WHAT YOU HAVE TO DO:
Give back the full listing exactly as it appears below.

DATA EXTRACT:
========

r2SCAN gives LiMn₂N₂ in #194 a V/N of 10.4 Å³/atom.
At the r2SCAN meta-GGA level, the (001) surface of Fe8Co (space group I4/mmm) shows a work function of 3.75 eV.
According to r2SCAN meta-GGA, the (111) surface of ScMgAl2 (space group P4/mmm) has a work function of 3.93 eV.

========

RESULT OF THE TASK:
r2SCAN gives LiMn₂N₂ in #194 a V/N of 10.4 Å³/atom.
At the r2SCAN meta-GGA level, the (001) surface of Fe8Co (space group I4/mmm) shows a work function of 3.75 eV.
According to r2SCAN meta-GGA, the (111) surface of ScMgAl2 (space group P4/mmm) has a work function of 3.93 eV.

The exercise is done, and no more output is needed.